> _Exercise description_
Every line in the records below between the one holding "K 16.912 -4.562 -1.629" and the one holding "Pt 14.032 -10.788 0.067", inclusive, is to be set down exactly; all other lines are to be left out.
══ Recorded information ══
Relaxed point defects in K2PtS (Cmcm)

Each is one defect in a periodic cell, named by the atoms that it adds and removes. Nearby atoms may have rearranged, and its site needn't be the most stable one. Unless it was free, the lattice is the bulk crystal's, which may come from another functional.

One K vacancy (K23Pt12S12, charge -1), loosely relaxed in r2SCAN:
47
Lattice="9.3305 0 -5.8378 9.3305 0 5.8378 4.6653 -10.846 0" pbc="T T T"
S 13.964 -9.089 -4.375
K 12.804 -6.15 -4.386
S 9.441 -5.403 -4.387
K 10.975 -2.562 -4.392
Pt 9.349 -7.222 -2.899
Pt 13.967 -3.539 -2.876
Pt 9.309 -0.053 -2.879
K 16.934 -4.791 -1.773
K 15.643 -8.189 -1.646
S 9.319 -9.138 -1.468
S 18.65 -9.139 -1.467
K 12.342 -8.287 -1.46
K 10.935 -4.703 -1.506
K 6.297 -1.068 -1.496
K 2.984 -1.03 -1.504
S 13.948 -5.444 -1.411
S 9.304 -1.925 -1.426
K 15.628 -1.072 -1.427
K 12.315 -1.041 -1.446
K 6.312 -8.19 -1.276
K 7.596 -4.79 -1.166
Pt 4.616 -3.532 -0.053
Pt 13.989 -10.826 0.013
Pt 9.421 -7.273 0.015
Pt 18.656 -7.22 -0.037
Pt 13.963 -3.566 0.026
K 11.002 -9.8 1.449
K 20.265 -9.743 1.445
K 15.691 -6.125 1.449
S 9.393 -5.374 1.449
K 7.699 -9.724 1.455
K 16.993 -9.714 1.455
S 14.008 -8.926 1.456
K 12.389 -6.147 1.451
K 7.67 -2.589 1.454
K 10.979 -2.562 1.456
K 17.001 -2.628 1.452
S 4.65 -1.714 1.456
S 13.995 -1.655 1.454
Pt 13.989 -10.835 2.904
Pt 9.425 -7.266 2.893
Pt 13.991 -3.573 2.886
K 12.345 -8.285 4.349
S 13.94 -5.453 4.316
S 9.302 -1.931 4.339
K 10.938 -4.703 4.418
Pt 9.302 -0.044 5.796

One S vacancy (K24Pt12S11, charge -2), loosely relaxed in r2SCAN:
47
Lattice="9.3305 0 -5.8378 9.3305 0 5.8378 4.6653 -10.846 0" pbc="T T T"
Pt 14.002 -10.532 -5.695
K 12.346 -6.121 -4.366
S 9.341 -5.299 -4.384
K 10.885 -2.414 -4.388
Pt 14.006 -10.529 -3.066
Pt 9.332 -7.261 -2.942
Pt 13.995 -3.591 -2.9
S 9.32 -9.195 -1.469
K 6.328 -8.274 -1.539
K 7.691 -4.723 -1.483
K 10.967 -4.714 -1.467
K 2.96 -1.06 -1.452
K 6.357 -1.067 -1.493
K 12.294 -1.06 -1.501
S 18.651 -9.181 -1.443
K 12.317 -8.277 -1.398
K 15.656 -8.27 -1.39
S 13.997 -5.492 -1.436
K 17.017 -4.723 -1.436
K 15.694 -1.069 -1.398
S 9.331 -2.053 -1.24
Pt 9.316 -0.022 -0.108
Pt 9.337 -7.279 -0.042
Pt 18.689 -7.259 0.039
Pt 4.627 -3.593 -0.035
Pt 13.999 -3.604 0.024
K 17.061 -9.791 1.45
K 7.566 -9.736 1.445
K 6.292 -6.161 1.448
K 15.662 -6.155 1.45
K 10.919 -9.828 1.467
K 20.44 -9.731 1.474
S 13.979 -9.106 1.459
K 12.375 -6.185 1.463
S 9.343 -5.445 1.461
K 7.663 -2.632 1.456
K 11.008 -2.622 1.46
K 17.081 -2.418 1.465
S 4.633 -1.729 1.454
S 14.009 -1.655 1.459
Pt 14.038 -3.607 2.888
Pt 9.302 -7.284 2.955
Pt 9.313 -0.024 3.025
S 9.327 -2.055 4.158
K 12.319 -8.275 4.321
S 13.999 -5.498 4.35
K 10.966 -4.72 4.374

One S vacancy (K24Pt12S11, charge -4), relaxed in r2SCAN:
47
Lattice="9.3305 0 -5.8378 9.3305 0 5.8378 4.6653 -10.846 0" pbc="T T T"
Pt 13.989 -10.554 -5.695
K 12.322 -6.082 -4.379
S 9.329 -5.192 -4.376
K 10.859 -2.377 -4.387
Pt 13.99 -10.559 -3.068
Pt 9.357 -7.227 -2.983
Pt 13.978 -3.583 -2.793
S 9.341 -9.159 -1.49
K 6.339 -8.288 -1.536
K 7.68 -4.707 -1.512
K 10.986 -4.699 -1.461
K 2.96 -1.041 -1.467
K 6.367 -1.045 -1.538
K 12.286 -1.045 -1.458
S 18.665 -9.164 -1.43
K 12.337 -8.306 -1.44
K 15.667 -8.293 -1.391
S 14.001 -5.567 -1.414
K 17.003 -4.703 -1.394
K 15.695 -1.051 -1.365
S 9.311 -2.099 -1.193
Pt 9.341 -7.247 -0.075
Pt 4.643 -3.591 -0.137
Pt 9.318 -0.031 -0.095
Pt 18.708 -7.23 0.062
Pt 14 -3.631 0.054
K 7.565 -9.743 1.449
K 12.377 -6.222 1.45
S 4.623 -1.851 1.449
K 10.922 -9.841 1.467
K 17.076 -9.78 1.452
K 20.401 -9.736 1.463
S 14.002 -9.08 1.46
K 15.676 -6.172 1.458
K 6.307 -6.136 1.464
S 9.355 -5.447 1.46
K 7.66 -2.637 1.463
K 10.997 -2.61 1.462
K 17.059 -2.42 1.47
S 13.988 -1.628 1.455
Pt 14.009 -3.62 2.839
Pt 9.315 -7.246 2.999
Pt 9.323 -0.028 3.02
S 9.316 -2.095 4.125
S 13.999 -5.551 4.304
K 12.334 -8.3 4.352
K 10.976 -4.704 4.373

One interstitial K atom (K25Pt12S12, charge +1), loosely relaxed in r2SCAN:
49
Lattice="9.3305 0 -5.8378 9.3305 0 5.8378 4.6653 -10.846 0" pbc="T T T"
K 10.939 -2.482 -4.455
S 14.063 -9.016 -4.299
K 12.449 -5.703 -4.013
K 11.144 -10.255 -3.832
Pt 9.506 -7.247 -2.939
Pt 9.449 -0.071 -2.901
Pt 14.068 -3.481 -2.78
K 16.966 -4.572 -1.585
S 9.377 -9.084 -1.476
S 18.623 -9.034 -1.499
K 15.582 -8.299 -1.504
K 7.614 -4.769 -1.51
S 9.294 -1.983 -1.521
K 3.005 -1.044 -1.49
K 6.34 -8.335 -1.41
K 12.405 -8.245 -1.446
S 14.009 -5.439 -1.375
K 10.907 -4.669 -1.363
K 12.314 -1.046 -1.427
K 15.606 -0.943 -1.41
S 4.543 -5.593 -1.325
K 6.277 -1.27 -1.318
Pt 18.218 -7.08 -0.15
Pt 9.251 -0.09 -0.081
Pt 23.175 -10.737 -0.039
Pt 9.246 -7.243 0.006
Pt 4.603 -3.609 0.047
Pt 13.965 -3.556 0.091
K 20.885 -7.909 0.336
K 10.973 -9.836 1.254
S 14.122 -9.029 1.265
K 17.135 -9.747 1.432
K 15.56 -6.175 1.449
K 12.323 -6.08 1.365
S 18.625 -5.417 1.44
S 9.307 -5.333 1.412
K 10.968 -2.55 1.423
K 17.009 -2.641 1.409
K 7.734 -9.776 1.51
K 6.315 -6.174 1.468
K 7.697 -2.544 1.505
S 4.664 -1.73 1.483
S 13.979 -1.784 1.61
Pt 9.465 -0.03 2.807
Pt 9.429 -7.223 2.856
Pt 13.946 -3.725 3.014
K 12.491 -8.369 3.619
K 10.901 -4.637 4.354
S 9.296 -1.788 4.371

One interstitial Pt atom (K24Pt13S12, charge -2), loosely relaxed in r2SCAN:
49
Lattice="9.3305 0 -5.8378 9.3305 0 5.8378 4.6653 -10.846 0" pbc="T T T"
K 12.163 -6.566 -4.812
S 14.016 -9.134 -4.473
S 9.293 -5.309 -4.351
K 11.153 -2.647 -4.251
Pt 14.001 -4.944 -3.247
Pt 9.323 -7.207 -2.91
Pt 9.276 -0.053 -2.904
Pt 13.985 -2.355 -2.655
K 16.837 -4.649 -1.654
K 6.325 -8.434 -1.563
K 15.578 -8.13 -1.627
K 11.158 -4.644 -1.607
K 3.005 -1.105 -1.57
K 6.324 -1.093 -1.554
S 9.356 -9.155 -1.511
K 12.383 -8.185 -1.485
S 9.279 -1.938 -1.454
S 18.638 -9.01 -1.425
K 7.701 -4.652 -1.444
K 12.142 -0.72 -1.078
K 15.825 -0.732 -1.095
S 14.001 -5.56 -0.989
Pt 9.413 -7.286 -0.056
Pt 13.99 -3.404 -0.115
Pt 18.538 -7.176 0.006
Pt 4.668 -3.897 0.047
Pt 9.247 -0.01 -0.005
S 4.659 -1.737 0.924
K 6.517 -6.578 1.012
K 10.944 -9.955 1.417
S 13.97 -8.987 1.448
S 9.381 -5.359 1.392
K 10.958 -2.644 1.378
K 17.009 -2.635 1.374
K 17 -9.706 1.497
K 12.334 -6.205 1.485
K 15.654 -6.197 1.505
K 7.5 -2.654 1.541
S 13.981 -1.726 1.534
K 7.748 -10.015 1.561
K 20.282 -9.762 1.587
Pt 9.383 -7.247 2.842
Pt 9.336 -0.092 2.848
Pt 13.997 -3.648 2.881
K 12.371 -8.38 4.185
S 14.009 -5.568 4.231
S 9.367 -1.988 4.289
K 10.981 -4.661 4.391
Pt 9.451 -0.116 5.767

One interstitial Pt atom (K24Pt13S12, charge -4), relaxed in r2SCAN:
49
Lattice="9.3305 0 -5.8378 9.3305 0 5.8378 4.6653 -10.846 0" pbc="T T T"
S 14.332 -9.122 -4.372
K 12.35 -6.16 -4.366
K 11.021 -2.569 -4.364
Pt 13.997 -3.553 -2.963
Pt 9.605 -0.005 -2.755
Pt 9.165 -7.064 -2.668
S 18.604 -9.029 -1.666
K 12.27 -8.314 -1.683
K 16.912 -4.562 -1.629
K 15.641 -0.88 -1.579
K 6.296 -8.194 -1.489
S 13.922 -5.53 -1.527
K 3.071 -0.996 -1.5
K 12.39 -0.993 -1.452
K 15.638 -8.204 -1.448
K 10.932 -4.658 -1.438
S 9.346 -1.916 -1.403
K 6.335 -0.867 -1.366
K 7.577 -4.542 -1.327
S 9.258 -9.02 -1.247
Pt 18.522 -7.071 -0.246
Pt 13.936 -3.603 -0.121
Pt 0.316 -0.002 -0.144
Pt 14.032 -10.788 0.067
Pt 9.223 -7.075 0.104
Pt 4.618 -3.56 0.057
K 6.287 -6.167 1.434
K 15.61 -6.181 1.43
K 16.919 -2.977 1.391
K 7.653 -2.455 1.438
S 13.935 -1.864 1.447
S 4.712 -1.604 1.448
K 16.415 -0.13 1.427
K 7.87 -9.777 1.458
K 17.146 -9.756 1.452
K 11.034 -9.614 1.458
S 14.034 -8.857 1.472
Pt 19.892 -8.548 1.481
K 12.265 -6.182 1.471
S 18.59 -5.412 1.46
S 9.272 -5.094 1.46
K 10.93 -2.501 1.463
Pt 9.222 -7.077 2.824
Pt 14.001 -10.806 2.866
Pt 13.991 -3.603 3.014
S 9.339 -1.909 4.339
K 10.929 -4.646 4.365
S 13.91 -5.502 4.452
K 12.277 -8.315 4.633

One interstitial S atom (K24Pt12S13, charge -2), loosely relaxed in r2SCAN:
49
Lattice="9.3305 0 -5.8378 9.3305 0 5.8378 4.6653 -10.846 0" pbc="T T T"
Pt 9.447 -0.108 -5.737
S 9.235 -5.402 -4.318
K 10.948 -2.772 -4.341
K 10.96 -9.855 -4.126
S 14.034 -9.225 -4.133
K 12.267 -6.436 -4.023
Pt 13.993 -3.873 -3.005
Pt 9.277 -7.237 -2.817
Pt 9.241 -0.138 -2.647
K 15.811 -1.091 -1.977
K 12.161 -1.045 -1.889
S 18.595 -8.997 -1.559
K 6.36 -8.501 -1.421
K 10.978 -4.691 -1.365
K 17.05 -4.709 -1.352
S 9.392 -9.165 -1.318
K 12.381 -8.336 -1.256
K 7.487 -4.838 -1.286
S 9.257 -2.061 -1.281
K 15.603 -8.38 -1.193
S 14.012 -5.535 -1.248
K 3.041 -1.158 -1.202
K 6.299 -1.148 -1.181
S 4.663 -6.25 -0.584
Pt 14.034 -3.409 -0.322
Pt 9.417 -7.225 0.017
Pt 18.584 -7.349 0.115
Pt 4.638 -3.954 0.165
S 14.058 -1.086 0.238
Pt 9.275 -0.054 0.176
K 11.064 -2.507 1.441
K 16.945 -2.489 1.415
S 4.633 -1.87 1.414
K 7.756 -9.767 1.46
K 10.974 -9.743 1.487
S 9.423 -5.284 1.461
K 7.686 -2.736 1.456
K 17.004 -9.867 1.625
S 13.966 -8.954 1.612
K 12.429 -6.021 1.699
K 15.529 -6.012 1.714
K 6.403 -6.407 1.807
Pt 14.003 -2.092 2.175
Pt 9.397 -7.169 2.875
Pt 9.357 -0.118 2.975
S 13.949 -3.78 3.579
S 9.402 -1.985 4.464
K 12.307 -8.581 4.582
K 11.146 -4.895 4.58

K in place of one Pt atom (K25Pt11S12, charge +1), loosely relaxed in r2SCAN:
48
Lattice="9.3305 0 -5.8378 9.3305 0 5.8378 4.6653 -10.846 0" pbc="T T T"
K 12.338 -6.13 -4.351
S 9.303 -5.345 -4.352
K 11.028 -2.692 -4.311
S 14.006 -8.716 -3.985
Pt 13.97 -3.603 -2.969
Pt 14.006 -10.795 -2.854
Pt 9.257 -7.252 -2.919
K 3.07 -1.165 -1.592
K 15.585 -1.171 -1.584
K 6.367 -8.162 -1.516
K 10.954 -4.722 -1.466
K 17.031 -4.745 -1.492
S 9.338 -1.82 -1.496
K 12.365 -1.041 -1.465
S 9.281 -9.145 -1.446
S 18.721 -9.138 -1.42
K 12.328 -8.242 -1.363
K 15.676 -8.235 -1.36
S 13.977 -5.435 -1.44
K 7.701 -4.694 -1.432
K 6.307 -1.039 -1.444
K 23.291 -10.844 -0.002
Pt 9.345 -7.25 -0.011
Pt 18.701 -7.23 0.032
Pt 4.631 -3.615 -0.037
Pt 13.986 -3.595 0.009
Pt 9.333 0 -0.002
K 17.021 -9.805 1.439
K 15.628 -6.153 1.432
S 9.353 -5.409 1.437
K 7.655 -2.61 1.358
K 11.002 -2.602 1.36
S 4.609 -1.707 1.416
S 14.047 -1.698 1.442
K 10.963 -9.804 1.459
S 13.99 -9.025 1.492
K 6.299 -6.1 1.488
K 12.376 -6.12 1.457
K 16.959 -2.687 1.517
K 7.741 -9.675 1.576
K 20.255 -9.676 1.592
Pt 14.071 -3.591 2.916
Pt 9.324 -0.05 2.851
Pt 9.358 -7.243 2.963
S 9.327 -2.129 3.984
K 12.297 -8.144 4.295
S 14.026 -5.5 4.347
K 10.993 -4.715 4.346

K in place of one Pt atom (K25Pt11S12, charge -1), loosely relaxed in r2SCAN:
48
Lattice="9.3305 0 -5.8378 9.3305 0 5.8378 4.6653 -10.846 0" pbc="T T T"
K 12.324 -6.14 -4.393
S 9.307 -5.272 -4.347
K 11.036 -2.664 -4.278
S 14.005 -8.716 -3.969
Pt 13.924 -3.618 -2.959
Pt 9.339 -7.229 -2.927
Pt 14 -10.794 -2.824
K 6.4 -8.18 -1.57
K 15.593 -1.151 -1.589
S 9.319 -9.16 -1.459
K 7.689 -4.698 -1.463
K 10.966 -4.709 -1.458
K 17.029 -4.728 -1.489
S 9.324 -1.852 -1.478
K 3.059 -1.15 -1.549
K 6.299 -1.034 -1.481
S 18.685 -9.103 -1.415
K 12.33 -8.226 -1.376
S 13.987 -5.439 -1.428
K 12.358 -1.035 -1.418
K 15.66 -8.226 -1.348
Pt 9.293 -7.235 -0.055
Pt 4.703 -3.625 -0.075
K 23.315 -10.842 -0.003
Pt 14.041 -3.61 0.049
Pt 9.332 0 -0.002
Pt 18.631 -7.22 0.07
K 7.667 -2.62 1.347
K 10.97 -9.81 1.416
K 12.364 -6.134 1.447
S 9.342 -5.406 1.424
K 10.998 -2.619 1.372
S 4.643 -1.743 1.411
K 17.027 -9.812 1.475
K 20.267 -9.694 1.549
S 14.003 -8.992 1.474
K 6.3 -6.116 1.49
K 15.642 -6.149 1.462
S 14.01 -1.686 1.455
K 7.734 -9.693 1.583
K 16.928 -2.665 1.571
Pt 9.329 -0.049 2.819
Pt 13.983 -3.616 2.921
Pt 9.401 -7.226 2.955
S 9.323 -2.127 3.965
K 12.29 -8.176 4.264
S 14.021 -5.571 4.342
K 11.003 -4.705 4.387

K in place of one Pt atom (K25Pt11S12, charge -3), loosely relaxed in r2SCAN:
48
Lattice="9.3305 0 -5.8378 9.3305 0 5.8378 4.6653 -10.846 0" pbc="T T T"
K 12.345 -6.155 -4.365
S 9.322 -5.284 -4.344
K 11.087 -2.688 -4.275
S 14.003 -8.734 -3.938
Pt 13.969 -3.615 -2.963
Pt 9.311 -7.225 -2.931
Pt 14.001 -10.826 -2.807
K 6.386 -8.17 -1.605
K 3.054 -1.143 -1.568
K 15.592 -1.147 -1.564
S 9.31 -9.2 -1.467
K 17.018 -4.701 -1.488
K 6.299 -1.044 -1.457
S 18.654 -9.16 -1.43
K 12.316 -8.236 -1.371
K 15.658 -8.225 -1.355
S 13.971 -5.434 -1.424
K 7.679 -4.697 -1.442
K 10.949 -4.696 -1.439
S 9.329 -1.882 -1.448
K 12.35 -1.038 -1.45
Pt 9.313 -7.254 -0.062
K 23.318 -10.844 -0.002
Pt 18.646 -7.232 0.043
Pt 4.682 -3.614 -0.046
Pt 9.332 0 -0.002
Pt 14.015 -3.59 0.057
K 10.977 -9.805 1.443
S 13.998 -8.963 1.444
K 12.38 -6.148 1.432
K 15.65 -6.148 1.439
S 9.358 -5.41 1.419
K 7.67 -2.619 1.351
K 11.012 -2.608 1.368
S 4.674 -1.682 1.426
K 17.028 -9.801 1.454
K 6.311 -6.145 1.483
S 14.019 -1.646 1.464
K 7.734 -9.697 1.557
K 20.273 -9.7 1.567
K 16.943 -2.676 1.602
Pt 9.326 -0.019 2.803
Pt 14.018 -3.618 2.928
Pt 9.359 -7.23 2.956
S 9.324 -2.111 3.935
K 12.24 -8.155 4.267
S 14.006 -5.561 4.339
K 10.983 -4.691 4.361

K in place of one S atom (K25Pt12S11, charge -1), loosely relaxed in r2SCAN:
48
Lattice="9.3305 0 -5.8378 9.3305 0 5.8378 4.6653 -10.846 0" pbc="T T T"
Pt 13.963 -10.813 -5.762
K 13.923 -8.036 -4.542
K 12.147 -5.614 -4.334
K 10.838 -2.432 -4.348
Pt 13.966 -10.667 -3.081
Pt 9.365 -7.277 -2.953
Pt 14.029 -3.529 -2.8
K 6.392 -8.313 -1.674
K 7.708 -4.769 -1.561
S 9.332 -9.202 -1.484
K 2.971 -1.078 -1.482
K 6.371 -1.088 -1.543
K 12.286 -1.069 -1.479
S 18.663 -9.182 -1.448
S 14.017 -5.502 -1.443
K 10.968 -4.754 -1.358
K 17.053 -4.72 -1.387
K 15.7 -1.069 -1.361
K 12.293 -8.301 -1.329
K 15.714 -8.277 -1.336
S 9.331 -2.127 -1.269
Pt 9.322 -0.07 -0.169
Pt 4.637 -3.549 -0.118
Pt 9.325 -7.291 -0.045
Pt 18.696 -7.269 0.036
Pt 13.98 -3.617 0.057
K 10.911 -9.855 1.428
K 7.639 -9.824 1.442
K 17.051 -9.82 1.423
S 13.979 -9.139 1.381
K 15.618 -6.182 1.424
K 6.527 -5.68 1.445
S 18.549 -5.315 1.445
K 10.993 -2.61 1.449
K 7.717 -2.535 1.444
═══
> _Output for this task_
K 16.912 -4.562 -1.629
K 15.641 -0.88 -1.579
K 6.296 -8.194 -1.489
S 13.922 -5.53 -1.527
K 3.071 -0.996 -1.5
K 12.39 -0.993 -1.452
K 15.638 -8.204 -1.448
K 10.932 -4.658 -1.438
S 9.346 -1.916 -1.403
K 6.335 -0.867 -1.366
K 7.577 -4.542 -1.327
S 9.258 -9.02 -1.247
Pt 18.522 -7.071 -0.246
Pt 13.936 -3.603 -0.121
Pt 0.316 -0.002 -0.144
Pt 14.032 -10.788 0.067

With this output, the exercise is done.